» Action item
Copy the whole listing verbatim.

» Recorded information
=== Section Start ===

Al2Y3 (P4_2/mnm) by ML-DFT-r2SCAN => width of the largest phonon bandgap 31 cm^-1
Ag6CrF12 (R-3) by ML-DFT-r2SCAN => width of the largest phonon bandgap 63 cm^-1
Ca2CdS3 (Pnma) by ML-r2SCAN+rVV10 => width of the largest phonon bandgap 2 cm^-1
BaS3Zn2 (Cc) by ML-DFT-r2SCAN => width of the largest phonon bandgap 21 cm^-1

=== Section End ===

» Solution for this problem
Al2Y3 (P4_2/mnm) by ML-DFT-r2SCAN => width of the largest phonon bandgap 31 cm^-1
Ag6CrF12 (R-3) by ML-DFT-r2SCAN => width of the largest phonon bandgap 63 cm^-1
Ca2CdS3 (Pnma) by ML-r2SCAN+rVV10 => width of the largest phonon bandgap 2 cm^-1
BaS3Zn2 (Cc) by ML-DFT-r2SCAN => width of the largest phonon bandgap 21 cm^-1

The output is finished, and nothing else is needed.